What you should do |
Would you write the data out once more, exactly as it is?

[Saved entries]
________
Values estimated by a neural network for materials that may not exist.

crystal	symmetry	method	mh [m_0]
N8H10O3	P-1	ML-r2SCAN+rVV10	10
ML estimates for possibly hypothetical materials (not first-principles results):

crystal  symmetry  system  theory  remark  result
I41md TaAs(001) on P4/nmm WO3(001)  -  -  ML-r2SCAN+rVV10 with HSE06 band edges  this method failed a lab check  Schottky barrier Φ$_{n}$ -0.9 eV
NiBi  #194  -  ML-r2SCAN+rVV10  -  predicted electronic band gap 0.0 eV
amorphous Ti50C22N21H7 at 2.905 g/cm³  -  -  ML-r2SCAN+rVV10  a learned potential made the glass  formation energy per atom (E$_{form}$) -0.7 eV per atom
tetragonal TaP(101) on rhombohedral FeBO$_{3}$(0001)  -  -  ML-r2SCAN+rVV10  this method failed a lab check  work of separation W$_{sep}$ 1.7 J/m2
Ba$_{2}$Y$_{3}$Si$_{2}$O$_{8}$F$_{5}$  #32  temp. 300 K  ML-r²SCAN  -  lattice thermal conductivity κ$_{pure}$ of isotopically pure material 1.4 W/m-K
V$_{2}$SbTe$_{6}$Br$_{4}$Cl$_{2}$(0001) surface  #166  -  ML-r2SCAN+D4  -  ionization potential 5.9 eV
Fm-3m YSe(100) on Fm-3m AgCl(100)  -  -  ML-r2SCAN+rVV10 with HSE06 band edges  this method failed a lab check  Schottky barrier Φ$_{n}$ 0.0 eV
La2MgGeO6  P21/c  (111) surface  ML-r²SCAN  -  ionization potential 6.3 eV
Te2PoS  Pm  -  ML-r2SCAN and r2SCAN+rVV10  -  static ε$_{r}$ 74
Ba2Zn3Pt  R-3m  -  ML-r²SCAN  -  E$_{form}$ -0.4 eV per atom
amorphous Mo41Ca30Al16Zn13 oxide  -  -  ML-r2SCAN+rVV10  a learned potential made the glass  E-modulus 62 GPa
PrAuGa$_{2}$(0001) surface  #166  -  ML-RPBE  -  RPBE ΔE$_{ads}$(*C) 2.8 eV
(101)-oriented AgBe15Ge16P32 surface  #81  -  ML-r²SCAN  -  E$_{surf}$ 1.1 J/m2
film of tetragonal CaMoO$_{4}$(112) on orthorhombic P(010)  -  -  ML-r2SCAN+rVV10 with HSE06 band edges  -  valence band offset (film relative to the substrate) -4.0 eV
AcLaEu$_{2}$O$_{6}$  #62  -  ML-r2SCAN, quasi-harmonic to first order  -  direction-averaged linear expansion coefficient α$_{L}$(300 K) computed with the r2SCAN functional 9 ×10⁻⁶ K⁻¹
amorphous Sc0.7Zr0.3O1.65 on monolayer WSe2  -  -  ML-r2SCAN with hybrid band edges  a learned potential made the glass; this method failed a lab check  conduction-edge offset (insulator minus the semiconductor) 1.8 eV
amorphous Sn0.6Sm0.4O1.8 on GaN  -  -  ML-r2SCAN with hybrid band edges  a learned potential made the glass; this method failed a lab check; 4f levels left out  conduction-edge offset (insulator minus the semiconductor) -0.4 eV
cubic Cu$_{3}$VS$_{4}$(110) on cubic ScPt$_{3}$(100), lattice match 3  -  -  ML-r2SCAN+rVV10  this method failed a lab check  work of separation W$_{sep}$ 2.1 J/m2
ZnRh$_{2}$F$_{12}$  #2  -  ML-r2SCAN+U+rVV10 and HSE06  -  high-frequency dielectric constant ε$_{∞}$ 3.2
NaCaLuF$_{6}$  #1  -  ML-r²SCAN  -  bulk modulus B$_{0}$ 81 GPa
Hf5Ga3 on CdS(10-10)  -  -  ML-r2SCAN with HSE06 band edges  this method failed a lab check  Schottky barrier Φ$_{n}$ 0.0 eV
Cd12TeSe4S7  Cc  at 300 K  ML-r²SCAN  -  lattice thermal conductivity κ$_{pure}$ of isotopically pure material 4 W/m-K
monolayer ZrNCl on Cu(111)  -  -  ML-r2SCAN+rVV10  -  ideal work of separation (unrelaxed) 0.4 J/m2
LaAl$_{x}$Lu$_{1-x}$O$_{3}$ (x = 0.75)/AgTaO$_{3}$ heterostructure on PrScS$_{3}$(001)  -  -  an ML model of a dielectric-dependent hybrid + SOC  this method failed a lab check  valence band offset (first layer relative to the second layer) -0.4 eV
________
Exercise result |
Values estimated by a neural network for materials that may not exist.

crystal	symmetry	method	mh [m_0]
N8H10O3	P-1	ML-r2SCAN+rVV10	10
ML estimates for possibly hypothetical materials (not first-principles results):

crystal  symmetry  system  theory  remark  result
I41md TaAs(001) on P4/nmm WO3(001)  -  -  ML-r2SCAN+rVV10 with HSE06 band edges  this method failed a lab check  Schottky barrier Φ$_{n}$ -0.9 eV
NiBi  #194  -  ML-r2SCAN+rVV10  -  predicted electronic band gap 0.0 eV
amorphous Ti50C22N21H7 at 2.905 g/cm³  -  -  ML-r2SCAN+rVV10  a learned potential made the glass  formation energy per atom (E$_{form}$) -0.7 eV per atom
tetragonal TaP(101) on rhombohedral FeBO$_{3}$(0001)  -  -  ML-r2SCAN+rVV10  this method failed a lab check  work of separation W$_{sep}$ 1.7 J/m2
Ba$_{2}$Y$_{3}$Si$_{2}$O$_{8}$F$_{5}$  #32  temp. 300 K  ML-r²SCAN  -  lattice thermal conductivity κ$_{pure}$ of isotopically pure material 1.4 W/m-K
V$_{2}$SbTe$_{6}$Br$_{4}$Cl$_{2}$(0001) surface  #166  -  ML-r2SCAN+D4  -  ionization potential 5.9 eV
Fm-3m YSe(100) on Fm-3m AgCl(100)  -  -  ML-r2SCAN+rVV10 with HSE06 band edges  this method failed a lab check  Schottky barrier Φ$_{n}$ 0.0 eV
La2MgGeO6  P21/c  (111) surface  ML-r²SCAN  -  ionization potential 6.3 eV
Te2PoS  Pm  -  ML-r2SCAN and r2SCAN+rVV10  -  static ε$_{r}$ 74
Ba2Zn3Pt  R-3m  -  ML-r²SCAN  -  E$_{form}$ -0.4 eV per atom
amorphous Mo41Ca30Al16Zn13 oxide  -  -  ML-r2SCAN+rVV10  a learned potential made the glass  E-modulus 62 GPa
PrAuGa$_{2}$(0001) surface  #166  -  ML-RPBE  -  RPBE ΔE$_{ads}$(*C) 2.8 eV
(101)-oriented AgBe15Ge16P32 surface  #81  -  ML-r²SCAN  -  E$_{surf}$ 1.1 J/m2
film of tetragonal CaMoO$_{4}$(112) on orthorhombic P(010)  -  -  ML-r2SCAN+rVV10 with HSE06 band edges  -  valence band offset (film relative to the substrate) -4.0 eV
AcLaEu$_{2}$O$_{6}$  #62  -  ML-r2SCAN, quasi-harmonic to first order  -  direction-averaged linear expansion coefficient α$_{L}$(300 K) computed with the r2SCAN functional 9 ×10⁻⁶ K⁻¹
amorphous Sc0.7Zr0.3O1.65 on monolayer WSe2  -  -  ML-r2SCAN with hybrid band edges  a learned potential made the glass; this method failed a lab check  conduction-edge offset (insulator minus the semiconductor) 1.8 eV
amorphous Sn0.6Sm0.4O1.8 on GaN  -  -  ML-r2SCAN with hybrid band edges  a learned potential made the glass; this method failed a lab check; 4f levels left out  conduction-edge offset (insulator minus the semiconductor) -0.4 eV
cubic Cu$_{3}$VS$_{4}$(110) on cubic ScPt$_{3}$(100), lattice match 3  -  -  ML-r2SCAN+rVV10  this method failed a lab check  work of separation W$_{sep}$ 2.1 J/m2
ZnRh$_{2}$F$_{12}$  #2  -  ML-r2SCAN+U+rVV10 and HSE06  -  high-frequency dielectric constant ε$_{∞}$ 3.2
NaCaLuF$_{6}$  #1  -  ML-r²SCAN  -  bulk modulus B$_{0}$ 81 GPa
Hf5Ga3 on CdS(10-10)  -  -  ML-r2SCAN with HSE06 band edges  this method failed a lab check  Schottky barrier Φ$_{n}$ 0.0 eV
Cd12TeSe4S7  Cc  at 300 K  ML-r²SCAN  -  lattice thermal conductivity κ$_{pure}$ of isotopically pure material 4 W/m-K
monolayer ZrNCl on Cu(111)  -  -  ML-r2SCAN+rVV10  -  ideal work of separation (unrelaxed) 0.4 J/m2
LaAl$_{x}$Lu$_{1-x}$O$_{3}$ (x = 0.75)/AgTaO$_{3}$ heterostructure on PrScS$_{3}$(001)  -  -  an ML model of a dielectric-dependent hybrid + SOC  this method failed a lab check  valence band offset (first layer relative to the second layer) -0.4 eV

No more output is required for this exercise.